• [Directions] Where does the word "crystal" show up in the data? Please find each such line and copy it.
--------------------------------
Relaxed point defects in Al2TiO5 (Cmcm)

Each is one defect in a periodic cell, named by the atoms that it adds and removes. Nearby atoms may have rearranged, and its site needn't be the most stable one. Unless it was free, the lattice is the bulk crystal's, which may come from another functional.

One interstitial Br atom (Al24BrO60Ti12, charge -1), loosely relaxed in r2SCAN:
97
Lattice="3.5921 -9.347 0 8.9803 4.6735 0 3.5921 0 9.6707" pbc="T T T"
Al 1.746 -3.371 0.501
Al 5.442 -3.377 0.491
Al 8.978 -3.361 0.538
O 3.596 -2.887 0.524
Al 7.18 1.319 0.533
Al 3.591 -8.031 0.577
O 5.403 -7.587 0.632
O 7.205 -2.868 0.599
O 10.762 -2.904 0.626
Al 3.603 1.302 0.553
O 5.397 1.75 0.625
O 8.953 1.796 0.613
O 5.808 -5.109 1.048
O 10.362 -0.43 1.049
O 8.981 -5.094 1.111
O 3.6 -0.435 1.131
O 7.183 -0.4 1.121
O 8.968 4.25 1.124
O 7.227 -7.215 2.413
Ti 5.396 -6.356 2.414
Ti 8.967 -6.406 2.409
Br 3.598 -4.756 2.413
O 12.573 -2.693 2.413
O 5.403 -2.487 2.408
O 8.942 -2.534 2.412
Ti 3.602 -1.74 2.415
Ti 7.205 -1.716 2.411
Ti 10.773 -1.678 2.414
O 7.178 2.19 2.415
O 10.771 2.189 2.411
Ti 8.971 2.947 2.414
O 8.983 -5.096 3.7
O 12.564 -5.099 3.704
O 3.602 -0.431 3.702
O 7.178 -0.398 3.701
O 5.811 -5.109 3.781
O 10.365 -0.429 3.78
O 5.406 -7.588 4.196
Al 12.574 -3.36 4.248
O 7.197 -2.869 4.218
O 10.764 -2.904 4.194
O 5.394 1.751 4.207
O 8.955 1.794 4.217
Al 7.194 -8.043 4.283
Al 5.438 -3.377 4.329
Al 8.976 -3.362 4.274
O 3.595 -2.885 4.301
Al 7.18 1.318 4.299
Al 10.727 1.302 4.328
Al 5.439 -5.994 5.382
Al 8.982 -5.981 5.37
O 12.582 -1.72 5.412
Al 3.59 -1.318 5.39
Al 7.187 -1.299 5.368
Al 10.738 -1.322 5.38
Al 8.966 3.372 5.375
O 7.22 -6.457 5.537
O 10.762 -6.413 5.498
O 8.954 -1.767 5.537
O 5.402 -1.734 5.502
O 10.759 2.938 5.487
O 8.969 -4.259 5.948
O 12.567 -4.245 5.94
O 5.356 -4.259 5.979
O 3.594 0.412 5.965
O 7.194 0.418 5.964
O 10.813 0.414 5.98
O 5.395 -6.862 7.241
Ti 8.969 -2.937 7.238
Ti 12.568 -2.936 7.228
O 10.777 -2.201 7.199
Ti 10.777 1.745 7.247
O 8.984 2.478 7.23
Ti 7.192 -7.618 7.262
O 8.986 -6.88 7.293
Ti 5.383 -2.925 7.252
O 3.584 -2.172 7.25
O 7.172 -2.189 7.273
--------------------------------
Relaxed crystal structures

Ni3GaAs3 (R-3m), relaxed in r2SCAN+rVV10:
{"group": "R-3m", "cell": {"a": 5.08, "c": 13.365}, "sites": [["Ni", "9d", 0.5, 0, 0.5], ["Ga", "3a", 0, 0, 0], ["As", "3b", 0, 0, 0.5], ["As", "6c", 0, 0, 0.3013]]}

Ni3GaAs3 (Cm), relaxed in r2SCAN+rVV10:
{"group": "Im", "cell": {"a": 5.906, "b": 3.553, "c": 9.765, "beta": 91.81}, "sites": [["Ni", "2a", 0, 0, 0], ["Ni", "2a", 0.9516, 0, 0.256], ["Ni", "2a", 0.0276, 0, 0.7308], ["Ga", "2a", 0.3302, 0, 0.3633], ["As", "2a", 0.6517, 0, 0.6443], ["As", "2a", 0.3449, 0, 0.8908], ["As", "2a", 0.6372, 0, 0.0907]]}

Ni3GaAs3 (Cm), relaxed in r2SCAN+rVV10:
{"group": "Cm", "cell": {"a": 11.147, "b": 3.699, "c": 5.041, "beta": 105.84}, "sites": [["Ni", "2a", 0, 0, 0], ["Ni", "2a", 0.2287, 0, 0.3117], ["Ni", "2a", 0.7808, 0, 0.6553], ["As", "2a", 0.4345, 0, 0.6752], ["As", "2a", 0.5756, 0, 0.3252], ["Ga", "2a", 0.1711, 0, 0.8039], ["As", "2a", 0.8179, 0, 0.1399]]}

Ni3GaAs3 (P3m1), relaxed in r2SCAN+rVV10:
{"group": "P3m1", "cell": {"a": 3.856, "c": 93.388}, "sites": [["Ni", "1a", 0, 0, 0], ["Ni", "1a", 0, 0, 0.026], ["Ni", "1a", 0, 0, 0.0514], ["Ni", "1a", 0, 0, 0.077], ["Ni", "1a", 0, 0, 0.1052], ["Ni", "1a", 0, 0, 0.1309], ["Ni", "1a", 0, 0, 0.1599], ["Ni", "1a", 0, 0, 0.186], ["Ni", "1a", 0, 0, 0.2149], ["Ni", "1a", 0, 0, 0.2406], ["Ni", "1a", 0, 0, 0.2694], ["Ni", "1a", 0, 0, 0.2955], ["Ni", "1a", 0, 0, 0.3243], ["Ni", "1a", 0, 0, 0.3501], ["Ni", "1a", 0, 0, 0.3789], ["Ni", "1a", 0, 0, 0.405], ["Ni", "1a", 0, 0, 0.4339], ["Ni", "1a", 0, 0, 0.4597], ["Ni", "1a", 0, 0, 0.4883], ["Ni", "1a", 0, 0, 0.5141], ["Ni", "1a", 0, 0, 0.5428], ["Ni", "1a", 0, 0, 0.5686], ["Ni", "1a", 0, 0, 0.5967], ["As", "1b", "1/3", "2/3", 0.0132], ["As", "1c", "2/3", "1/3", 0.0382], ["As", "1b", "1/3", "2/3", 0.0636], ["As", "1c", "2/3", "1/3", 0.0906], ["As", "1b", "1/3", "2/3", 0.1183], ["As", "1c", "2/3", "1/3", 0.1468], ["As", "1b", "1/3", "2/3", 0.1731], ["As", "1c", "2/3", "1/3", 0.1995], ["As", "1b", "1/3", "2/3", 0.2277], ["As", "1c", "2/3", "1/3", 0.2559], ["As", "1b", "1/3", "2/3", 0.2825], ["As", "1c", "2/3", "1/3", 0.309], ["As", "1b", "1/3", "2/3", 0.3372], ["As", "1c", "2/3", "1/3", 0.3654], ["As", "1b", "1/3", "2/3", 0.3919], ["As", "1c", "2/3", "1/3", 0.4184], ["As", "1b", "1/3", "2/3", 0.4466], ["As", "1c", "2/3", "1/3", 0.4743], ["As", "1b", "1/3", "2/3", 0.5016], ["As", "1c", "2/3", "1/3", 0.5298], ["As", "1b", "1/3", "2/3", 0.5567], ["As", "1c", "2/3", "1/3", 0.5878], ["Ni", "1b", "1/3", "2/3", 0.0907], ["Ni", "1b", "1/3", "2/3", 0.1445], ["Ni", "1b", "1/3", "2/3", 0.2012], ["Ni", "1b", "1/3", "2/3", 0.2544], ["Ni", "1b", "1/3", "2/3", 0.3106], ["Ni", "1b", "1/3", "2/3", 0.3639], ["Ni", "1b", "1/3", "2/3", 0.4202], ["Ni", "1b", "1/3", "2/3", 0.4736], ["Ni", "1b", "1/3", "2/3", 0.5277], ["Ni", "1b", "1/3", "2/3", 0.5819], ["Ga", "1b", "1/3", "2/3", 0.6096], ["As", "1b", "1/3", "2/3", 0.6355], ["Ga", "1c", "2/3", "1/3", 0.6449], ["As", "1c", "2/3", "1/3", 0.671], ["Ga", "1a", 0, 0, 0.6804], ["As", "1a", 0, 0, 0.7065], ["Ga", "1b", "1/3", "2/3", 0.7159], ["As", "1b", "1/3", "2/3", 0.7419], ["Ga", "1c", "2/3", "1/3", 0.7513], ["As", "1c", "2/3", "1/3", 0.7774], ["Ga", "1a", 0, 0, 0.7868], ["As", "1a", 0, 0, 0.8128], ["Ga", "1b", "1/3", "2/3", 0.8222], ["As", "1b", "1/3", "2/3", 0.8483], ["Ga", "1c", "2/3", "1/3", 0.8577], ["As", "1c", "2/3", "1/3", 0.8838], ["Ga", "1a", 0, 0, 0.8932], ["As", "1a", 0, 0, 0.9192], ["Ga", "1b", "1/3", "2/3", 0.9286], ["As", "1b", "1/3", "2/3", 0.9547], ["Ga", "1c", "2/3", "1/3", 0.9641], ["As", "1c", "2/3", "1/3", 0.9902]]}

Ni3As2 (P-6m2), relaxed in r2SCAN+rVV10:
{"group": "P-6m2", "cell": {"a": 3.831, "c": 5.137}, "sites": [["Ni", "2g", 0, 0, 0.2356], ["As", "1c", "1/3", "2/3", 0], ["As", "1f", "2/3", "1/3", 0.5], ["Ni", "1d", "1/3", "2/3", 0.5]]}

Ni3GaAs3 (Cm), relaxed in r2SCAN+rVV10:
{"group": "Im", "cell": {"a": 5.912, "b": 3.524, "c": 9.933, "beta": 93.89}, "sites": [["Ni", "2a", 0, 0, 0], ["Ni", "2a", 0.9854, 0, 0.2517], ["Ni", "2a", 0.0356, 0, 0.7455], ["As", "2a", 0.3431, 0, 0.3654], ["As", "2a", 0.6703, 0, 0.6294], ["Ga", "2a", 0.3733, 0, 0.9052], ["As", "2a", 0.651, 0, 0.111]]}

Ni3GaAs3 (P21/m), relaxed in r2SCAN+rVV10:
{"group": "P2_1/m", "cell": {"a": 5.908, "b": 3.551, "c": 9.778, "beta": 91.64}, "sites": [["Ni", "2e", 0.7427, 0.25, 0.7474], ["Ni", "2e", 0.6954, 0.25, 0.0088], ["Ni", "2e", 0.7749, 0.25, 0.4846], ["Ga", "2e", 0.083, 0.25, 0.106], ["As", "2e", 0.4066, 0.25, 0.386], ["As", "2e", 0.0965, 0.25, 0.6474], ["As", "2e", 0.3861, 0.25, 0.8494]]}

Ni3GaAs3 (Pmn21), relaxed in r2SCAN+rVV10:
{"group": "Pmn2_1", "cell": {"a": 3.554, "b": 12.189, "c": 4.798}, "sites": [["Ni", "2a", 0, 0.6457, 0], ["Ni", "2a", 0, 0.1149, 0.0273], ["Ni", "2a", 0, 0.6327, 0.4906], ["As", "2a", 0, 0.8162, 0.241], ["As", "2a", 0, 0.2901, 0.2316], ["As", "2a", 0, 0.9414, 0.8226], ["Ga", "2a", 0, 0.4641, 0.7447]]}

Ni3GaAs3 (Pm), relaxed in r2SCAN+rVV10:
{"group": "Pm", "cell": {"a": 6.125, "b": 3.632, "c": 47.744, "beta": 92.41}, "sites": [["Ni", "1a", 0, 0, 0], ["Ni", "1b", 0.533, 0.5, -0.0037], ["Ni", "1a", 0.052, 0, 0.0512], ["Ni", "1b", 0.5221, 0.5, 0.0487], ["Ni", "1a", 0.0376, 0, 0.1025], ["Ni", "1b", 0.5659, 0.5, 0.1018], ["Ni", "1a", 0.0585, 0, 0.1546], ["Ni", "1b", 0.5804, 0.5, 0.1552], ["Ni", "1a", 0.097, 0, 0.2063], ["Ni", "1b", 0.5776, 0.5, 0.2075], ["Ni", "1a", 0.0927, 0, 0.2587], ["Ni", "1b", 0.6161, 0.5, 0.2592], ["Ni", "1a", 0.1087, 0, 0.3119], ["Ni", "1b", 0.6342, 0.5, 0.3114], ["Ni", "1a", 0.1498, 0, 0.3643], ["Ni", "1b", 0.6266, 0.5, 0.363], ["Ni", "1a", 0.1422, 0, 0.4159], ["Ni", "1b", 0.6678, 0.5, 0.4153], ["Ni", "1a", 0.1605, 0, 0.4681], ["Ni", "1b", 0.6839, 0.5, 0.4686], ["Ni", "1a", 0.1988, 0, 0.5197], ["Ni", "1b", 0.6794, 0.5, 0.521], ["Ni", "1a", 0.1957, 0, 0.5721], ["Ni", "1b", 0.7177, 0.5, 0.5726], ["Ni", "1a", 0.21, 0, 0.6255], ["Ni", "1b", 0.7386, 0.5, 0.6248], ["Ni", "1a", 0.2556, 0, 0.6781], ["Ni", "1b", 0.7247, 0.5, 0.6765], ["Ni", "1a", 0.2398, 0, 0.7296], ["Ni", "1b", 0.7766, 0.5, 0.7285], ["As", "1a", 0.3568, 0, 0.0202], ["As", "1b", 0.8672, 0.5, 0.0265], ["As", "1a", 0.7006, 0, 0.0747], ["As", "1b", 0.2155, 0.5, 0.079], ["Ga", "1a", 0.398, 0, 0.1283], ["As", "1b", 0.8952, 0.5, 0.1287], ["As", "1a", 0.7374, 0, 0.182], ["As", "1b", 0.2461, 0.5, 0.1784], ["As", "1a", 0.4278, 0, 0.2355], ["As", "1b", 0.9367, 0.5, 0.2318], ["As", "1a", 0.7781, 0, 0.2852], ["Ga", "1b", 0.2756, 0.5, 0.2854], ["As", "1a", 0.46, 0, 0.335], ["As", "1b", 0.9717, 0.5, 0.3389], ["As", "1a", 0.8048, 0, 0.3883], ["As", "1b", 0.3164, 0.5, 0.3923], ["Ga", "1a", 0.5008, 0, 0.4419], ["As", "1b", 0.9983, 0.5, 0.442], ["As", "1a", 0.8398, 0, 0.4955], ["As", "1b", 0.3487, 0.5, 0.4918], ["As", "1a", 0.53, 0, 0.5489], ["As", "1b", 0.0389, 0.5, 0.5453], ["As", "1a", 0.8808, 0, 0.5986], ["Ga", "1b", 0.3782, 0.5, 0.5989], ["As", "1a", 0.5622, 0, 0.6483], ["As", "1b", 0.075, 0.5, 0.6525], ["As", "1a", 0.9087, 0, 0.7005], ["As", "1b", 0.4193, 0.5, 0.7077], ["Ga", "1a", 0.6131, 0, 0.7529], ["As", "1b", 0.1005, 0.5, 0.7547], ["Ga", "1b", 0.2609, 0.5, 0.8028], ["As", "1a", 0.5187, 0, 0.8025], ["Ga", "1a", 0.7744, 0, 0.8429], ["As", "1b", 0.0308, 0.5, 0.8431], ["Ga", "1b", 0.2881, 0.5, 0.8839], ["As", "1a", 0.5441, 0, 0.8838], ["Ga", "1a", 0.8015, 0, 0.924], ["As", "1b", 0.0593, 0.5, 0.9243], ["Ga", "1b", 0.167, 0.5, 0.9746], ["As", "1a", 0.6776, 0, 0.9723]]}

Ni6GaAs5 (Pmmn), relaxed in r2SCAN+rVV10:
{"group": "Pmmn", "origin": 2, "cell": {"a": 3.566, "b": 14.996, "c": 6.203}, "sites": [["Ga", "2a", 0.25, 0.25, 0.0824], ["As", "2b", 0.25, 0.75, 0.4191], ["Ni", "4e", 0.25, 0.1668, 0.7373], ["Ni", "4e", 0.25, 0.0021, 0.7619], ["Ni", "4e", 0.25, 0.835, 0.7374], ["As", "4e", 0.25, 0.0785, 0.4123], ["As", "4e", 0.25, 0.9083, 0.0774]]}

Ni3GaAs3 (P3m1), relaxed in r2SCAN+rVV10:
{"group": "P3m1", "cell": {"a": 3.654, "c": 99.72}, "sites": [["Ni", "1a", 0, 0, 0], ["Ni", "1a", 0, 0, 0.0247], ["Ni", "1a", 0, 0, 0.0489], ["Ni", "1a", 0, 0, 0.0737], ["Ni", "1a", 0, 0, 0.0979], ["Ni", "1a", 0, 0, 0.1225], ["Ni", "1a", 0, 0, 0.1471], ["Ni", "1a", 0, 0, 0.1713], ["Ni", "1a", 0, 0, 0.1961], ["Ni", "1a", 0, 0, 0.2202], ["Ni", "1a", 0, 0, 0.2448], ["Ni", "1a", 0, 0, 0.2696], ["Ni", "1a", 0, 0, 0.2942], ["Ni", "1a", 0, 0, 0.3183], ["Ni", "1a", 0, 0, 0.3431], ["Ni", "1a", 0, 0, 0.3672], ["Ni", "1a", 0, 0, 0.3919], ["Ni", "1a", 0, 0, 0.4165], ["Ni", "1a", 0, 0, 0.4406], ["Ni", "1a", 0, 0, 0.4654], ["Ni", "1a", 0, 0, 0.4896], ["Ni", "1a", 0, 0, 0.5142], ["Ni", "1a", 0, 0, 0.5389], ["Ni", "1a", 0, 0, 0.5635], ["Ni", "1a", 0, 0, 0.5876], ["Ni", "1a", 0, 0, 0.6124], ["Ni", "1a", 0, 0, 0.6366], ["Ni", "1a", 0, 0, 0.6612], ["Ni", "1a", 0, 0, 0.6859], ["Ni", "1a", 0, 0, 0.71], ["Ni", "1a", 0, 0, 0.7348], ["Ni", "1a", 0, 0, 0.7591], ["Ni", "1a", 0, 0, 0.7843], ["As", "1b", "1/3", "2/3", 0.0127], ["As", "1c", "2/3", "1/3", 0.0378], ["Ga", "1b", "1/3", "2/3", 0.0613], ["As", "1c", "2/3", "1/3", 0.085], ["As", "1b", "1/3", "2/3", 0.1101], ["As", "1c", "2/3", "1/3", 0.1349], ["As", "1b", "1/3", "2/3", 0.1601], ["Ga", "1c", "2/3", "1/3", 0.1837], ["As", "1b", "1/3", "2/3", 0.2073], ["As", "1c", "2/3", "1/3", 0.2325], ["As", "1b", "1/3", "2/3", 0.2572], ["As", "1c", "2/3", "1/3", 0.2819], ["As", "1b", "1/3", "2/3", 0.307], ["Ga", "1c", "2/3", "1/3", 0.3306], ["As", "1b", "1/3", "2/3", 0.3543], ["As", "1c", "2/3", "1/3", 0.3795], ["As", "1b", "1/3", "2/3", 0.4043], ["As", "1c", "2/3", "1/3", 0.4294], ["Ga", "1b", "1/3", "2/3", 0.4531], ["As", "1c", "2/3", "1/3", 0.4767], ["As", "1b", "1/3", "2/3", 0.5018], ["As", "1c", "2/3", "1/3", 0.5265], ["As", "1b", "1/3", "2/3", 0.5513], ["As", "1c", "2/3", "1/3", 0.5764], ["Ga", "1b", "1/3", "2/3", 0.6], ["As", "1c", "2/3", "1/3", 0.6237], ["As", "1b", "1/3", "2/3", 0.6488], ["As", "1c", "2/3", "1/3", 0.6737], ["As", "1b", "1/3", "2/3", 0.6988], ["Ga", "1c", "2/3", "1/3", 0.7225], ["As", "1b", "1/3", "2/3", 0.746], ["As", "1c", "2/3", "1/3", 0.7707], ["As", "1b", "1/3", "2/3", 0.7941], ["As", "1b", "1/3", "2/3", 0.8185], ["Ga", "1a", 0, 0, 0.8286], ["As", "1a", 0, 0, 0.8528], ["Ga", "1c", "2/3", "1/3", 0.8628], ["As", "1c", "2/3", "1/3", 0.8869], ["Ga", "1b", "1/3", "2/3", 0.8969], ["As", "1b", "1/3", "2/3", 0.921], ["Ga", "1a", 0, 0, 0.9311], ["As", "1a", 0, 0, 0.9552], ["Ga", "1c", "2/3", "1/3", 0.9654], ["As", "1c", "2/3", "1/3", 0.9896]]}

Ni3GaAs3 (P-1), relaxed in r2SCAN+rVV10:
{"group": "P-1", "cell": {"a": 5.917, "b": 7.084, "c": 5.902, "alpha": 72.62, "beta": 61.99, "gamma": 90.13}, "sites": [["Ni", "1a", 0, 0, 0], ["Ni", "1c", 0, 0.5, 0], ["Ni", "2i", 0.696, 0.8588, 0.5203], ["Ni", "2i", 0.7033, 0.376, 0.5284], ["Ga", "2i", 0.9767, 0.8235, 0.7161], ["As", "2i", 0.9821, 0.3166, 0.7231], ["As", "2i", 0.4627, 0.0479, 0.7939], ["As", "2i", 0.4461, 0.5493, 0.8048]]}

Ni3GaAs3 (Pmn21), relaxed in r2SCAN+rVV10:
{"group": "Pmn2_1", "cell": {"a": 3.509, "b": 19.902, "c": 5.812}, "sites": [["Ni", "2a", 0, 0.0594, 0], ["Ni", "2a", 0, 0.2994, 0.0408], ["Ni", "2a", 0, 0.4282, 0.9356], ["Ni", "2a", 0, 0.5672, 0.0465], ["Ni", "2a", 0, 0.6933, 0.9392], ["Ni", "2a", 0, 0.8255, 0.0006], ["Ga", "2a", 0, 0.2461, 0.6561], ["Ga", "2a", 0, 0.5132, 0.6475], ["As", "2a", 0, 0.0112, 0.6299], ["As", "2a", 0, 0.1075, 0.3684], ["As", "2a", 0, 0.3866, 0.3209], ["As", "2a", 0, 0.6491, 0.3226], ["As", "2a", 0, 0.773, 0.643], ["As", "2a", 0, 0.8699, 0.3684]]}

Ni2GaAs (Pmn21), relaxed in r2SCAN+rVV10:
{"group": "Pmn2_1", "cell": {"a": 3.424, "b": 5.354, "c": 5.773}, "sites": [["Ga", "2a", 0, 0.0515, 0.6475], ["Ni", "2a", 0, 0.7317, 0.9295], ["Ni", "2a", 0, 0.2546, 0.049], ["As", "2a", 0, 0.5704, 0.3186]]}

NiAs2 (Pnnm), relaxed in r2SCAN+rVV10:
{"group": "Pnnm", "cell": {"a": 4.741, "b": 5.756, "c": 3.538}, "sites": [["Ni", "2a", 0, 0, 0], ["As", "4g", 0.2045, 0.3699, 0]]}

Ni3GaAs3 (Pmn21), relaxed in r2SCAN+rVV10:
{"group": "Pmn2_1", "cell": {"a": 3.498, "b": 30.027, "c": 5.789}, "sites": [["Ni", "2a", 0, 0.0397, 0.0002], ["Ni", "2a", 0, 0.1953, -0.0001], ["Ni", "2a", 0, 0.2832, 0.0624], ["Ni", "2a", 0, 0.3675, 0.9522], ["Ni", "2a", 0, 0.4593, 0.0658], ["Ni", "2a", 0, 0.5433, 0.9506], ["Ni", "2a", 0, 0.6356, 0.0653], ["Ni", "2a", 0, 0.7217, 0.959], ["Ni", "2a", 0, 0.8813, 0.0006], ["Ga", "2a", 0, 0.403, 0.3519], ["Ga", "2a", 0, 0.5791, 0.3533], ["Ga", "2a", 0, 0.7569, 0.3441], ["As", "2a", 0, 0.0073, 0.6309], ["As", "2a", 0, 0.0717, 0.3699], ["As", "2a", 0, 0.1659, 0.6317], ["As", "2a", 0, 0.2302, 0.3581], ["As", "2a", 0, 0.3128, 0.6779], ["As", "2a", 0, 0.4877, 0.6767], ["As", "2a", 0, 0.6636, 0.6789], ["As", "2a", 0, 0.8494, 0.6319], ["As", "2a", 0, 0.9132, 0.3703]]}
--------------------------------
• [Task output]
Each is one defect in a periodic cell, named by the atoms that it adds and removes. Nearby atoms may have rearranged, and its site needn't be the most stable one. Unless it was free, the lattice is the bulk crystal's, which may come from another functional.
Relaxed crystal structures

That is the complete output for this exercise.